In the entries that follow, the line with "2. substrate-free TiO$_2$" opens the range and the line with "3. sinoite (disilicon" closes it; repeat that range exactly, both lines included.

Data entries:

^^^^^^^^

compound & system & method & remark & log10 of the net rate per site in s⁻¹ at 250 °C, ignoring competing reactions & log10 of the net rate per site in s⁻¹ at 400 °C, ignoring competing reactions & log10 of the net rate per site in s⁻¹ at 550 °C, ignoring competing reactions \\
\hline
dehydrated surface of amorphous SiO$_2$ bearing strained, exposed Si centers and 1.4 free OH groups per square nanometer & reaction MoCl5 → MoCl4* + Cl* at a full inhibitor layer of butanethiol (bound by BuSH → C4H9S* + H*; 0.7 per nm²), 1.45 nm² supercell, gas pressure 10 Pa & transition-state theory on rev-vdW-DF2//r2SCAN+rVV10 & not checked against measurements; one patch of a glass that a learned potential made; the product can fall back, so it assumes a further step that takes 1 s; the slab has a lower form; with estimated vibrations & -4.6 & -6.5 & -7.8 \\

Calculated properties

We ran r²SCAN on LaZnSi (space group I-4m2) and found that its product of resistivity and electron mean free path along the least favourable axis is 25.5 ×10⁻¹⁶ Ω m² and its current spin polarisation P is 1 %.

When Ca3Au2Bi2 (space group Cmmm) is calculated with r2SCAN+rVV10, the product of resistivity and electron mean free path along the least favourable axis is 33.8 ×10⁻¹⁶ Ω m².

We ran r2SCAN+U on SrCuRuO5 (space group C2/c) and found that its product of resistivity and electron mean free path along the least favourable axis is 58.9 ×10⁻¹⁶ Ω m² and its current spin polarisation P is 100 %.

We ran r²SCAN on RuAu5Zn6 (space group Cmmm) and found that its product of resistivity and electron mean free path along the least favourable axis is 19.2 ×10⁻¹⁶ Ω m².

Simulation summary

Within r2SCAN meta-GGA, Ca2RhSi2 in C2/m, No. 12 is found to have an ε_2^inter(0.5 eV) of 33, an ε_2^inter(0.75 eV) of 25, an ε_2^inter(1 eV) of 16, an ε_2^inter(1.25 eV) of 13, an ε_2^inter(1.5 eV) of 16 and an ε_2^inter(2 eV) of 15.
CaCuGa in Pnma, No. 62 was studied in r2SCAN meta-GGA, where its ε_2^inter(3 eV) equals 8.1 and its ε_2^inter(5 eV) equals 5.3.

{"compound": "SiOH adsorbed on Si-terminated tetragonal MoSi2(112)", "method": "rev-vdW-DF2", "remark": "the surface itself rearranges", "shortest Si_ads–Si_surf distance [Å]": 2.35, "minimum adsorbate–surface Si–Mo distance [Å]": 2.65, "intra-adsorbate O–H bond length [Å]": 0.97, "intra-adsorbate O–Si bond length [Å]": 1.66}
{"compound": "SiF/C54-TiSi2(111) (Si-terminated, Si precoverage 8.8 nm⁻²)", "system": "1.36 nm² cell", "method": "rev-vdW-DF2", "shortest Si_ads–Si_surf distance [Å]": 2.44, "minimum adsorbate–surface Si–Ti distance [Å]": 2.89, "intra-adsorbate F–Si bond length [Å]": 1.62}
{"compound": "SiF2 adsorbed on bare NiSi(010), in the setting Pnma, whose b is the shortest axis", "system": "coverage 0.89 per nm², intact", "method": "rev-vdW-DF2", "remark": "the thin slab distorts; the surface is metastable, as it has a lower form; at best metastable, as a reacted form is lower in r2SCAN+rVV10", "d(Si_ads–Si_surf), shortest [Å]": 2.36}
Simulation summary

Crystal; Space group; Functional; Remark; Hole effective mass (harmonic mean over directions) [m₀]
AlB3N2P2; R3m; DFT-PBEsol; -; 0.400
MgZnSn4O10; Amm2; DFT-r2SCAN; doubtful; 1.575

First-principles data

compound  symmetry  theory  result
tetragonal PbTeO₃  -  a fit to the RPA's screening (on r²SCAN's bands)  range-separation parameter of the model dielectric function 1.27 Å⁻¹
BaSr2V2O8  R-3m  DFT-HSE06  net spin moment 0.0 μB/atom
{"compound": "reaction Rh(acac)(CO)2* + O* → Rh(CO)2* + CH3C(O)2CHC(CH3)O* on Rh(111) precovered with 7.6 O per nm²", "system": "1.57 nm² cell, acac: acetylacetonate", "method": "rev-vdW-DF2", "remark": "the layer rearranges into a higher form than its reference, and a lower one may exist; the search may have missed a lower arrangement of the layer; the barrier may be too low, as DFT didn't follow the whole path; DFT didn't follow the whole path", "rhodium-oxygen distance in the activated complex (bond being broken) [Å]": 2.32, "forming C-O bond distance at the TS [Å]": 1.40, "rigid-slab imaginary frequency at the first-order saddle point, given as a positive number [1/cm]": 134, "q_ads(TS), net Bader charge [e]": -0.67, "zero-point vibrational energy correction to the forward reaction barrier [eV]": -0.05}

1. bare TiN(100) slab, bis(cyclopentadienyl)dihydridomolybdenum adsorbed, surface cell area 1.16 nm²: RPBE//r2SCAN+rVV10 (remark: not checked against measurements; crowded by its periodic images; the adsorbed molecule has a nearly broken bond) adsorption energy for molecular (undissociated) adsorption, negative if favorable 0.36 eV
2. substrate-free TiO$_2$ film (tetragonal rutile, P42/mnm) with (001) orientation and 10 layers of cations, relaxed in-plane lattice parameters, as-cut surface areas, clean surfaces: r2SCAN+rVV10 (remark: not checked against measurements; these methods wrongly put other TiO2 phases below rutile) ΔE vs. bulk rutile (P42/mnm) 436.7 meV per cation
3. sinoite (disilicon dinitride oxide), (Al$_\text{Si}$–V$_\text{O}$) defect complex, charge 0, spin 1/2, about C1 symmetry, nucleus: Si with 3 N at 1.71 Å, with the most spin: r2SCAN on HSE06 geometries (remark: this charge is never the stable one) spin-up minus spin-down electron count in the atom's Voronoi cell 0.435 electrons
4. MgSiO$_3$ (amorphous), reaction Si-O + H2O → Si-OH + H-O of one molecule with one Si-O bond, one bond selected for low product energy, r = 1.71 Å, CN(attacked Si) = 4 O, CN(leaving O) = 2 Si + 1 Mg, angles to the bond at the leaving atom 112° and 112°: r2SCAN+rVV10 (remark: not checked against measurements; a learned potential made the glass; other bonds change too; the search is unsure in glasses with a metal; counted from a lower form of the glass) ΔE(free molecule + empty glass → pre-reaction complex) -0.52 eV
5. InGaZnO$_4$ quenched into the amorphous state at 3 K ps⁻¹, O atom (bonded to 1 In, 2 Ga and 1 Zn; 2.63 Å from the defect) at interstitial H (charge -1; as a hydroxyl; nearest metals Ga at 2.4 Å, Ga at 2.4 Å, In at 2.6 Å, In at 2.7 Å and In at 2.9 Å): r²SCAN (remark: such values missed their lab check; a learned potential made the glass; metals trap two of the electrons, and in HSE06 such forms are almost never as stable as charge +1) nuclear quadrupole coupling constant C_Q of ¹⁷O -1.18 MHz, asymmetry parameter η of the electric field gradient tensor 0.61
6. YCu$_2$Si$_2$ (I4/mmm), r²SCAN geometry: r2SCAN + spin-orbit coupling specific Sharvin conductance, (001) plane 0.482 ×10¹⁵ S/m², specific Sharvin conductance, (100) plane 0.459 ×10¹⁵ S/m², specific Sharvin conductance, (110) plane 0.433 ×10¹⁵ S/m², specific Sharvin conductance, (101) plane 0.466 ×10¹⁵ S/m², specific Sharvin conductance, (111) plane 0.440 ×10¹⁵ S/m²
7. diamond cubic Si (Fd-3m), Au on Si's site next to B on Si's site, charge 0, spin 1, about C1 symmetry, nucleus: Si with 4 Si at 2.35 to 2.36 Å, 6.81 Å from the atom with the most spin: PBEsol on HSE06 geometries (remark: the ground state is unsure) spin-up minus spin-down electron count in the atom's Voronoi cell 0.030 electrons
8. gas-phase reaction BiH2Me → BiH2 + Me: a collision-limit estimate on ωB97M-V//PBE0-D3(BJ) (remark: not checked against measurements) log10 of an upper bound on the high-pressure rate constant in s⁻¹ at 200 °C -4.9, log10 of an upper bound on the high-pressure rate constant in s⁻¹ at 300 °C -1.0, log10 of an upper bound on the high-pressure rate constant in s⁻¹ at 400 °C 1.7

^^^^^^^^

### Finished task
2. substrate-free TiO$_2$ film (tetragonal rutile, P42/mnm) with (001) orientation and 10 layers of cations, relaxed in-plane lattice parameters, as-cut surface areas, clean surfaces: r2SCAN+rVV10 (remark: not checked against measurements; these methods wrongly put other TiO2 phases below rutile) ΔE vs. bulk rutile (P42/mnm) 436.7 meV per cation
3. sinoite (disilicon dinitride oxide), (Al$_\text{Si}$–V$_\text{O}$) defect complex, charge 0, spin 1/2, about C1 symmetry, nucleus: Si with 3 N at 1.71 Å, with the most spin: r2SCAN on HSE06 geometries (remark: this charge is never the stable one) spin-up minus spin-down electron count in the atom's Voronoi cell 0.435 electrons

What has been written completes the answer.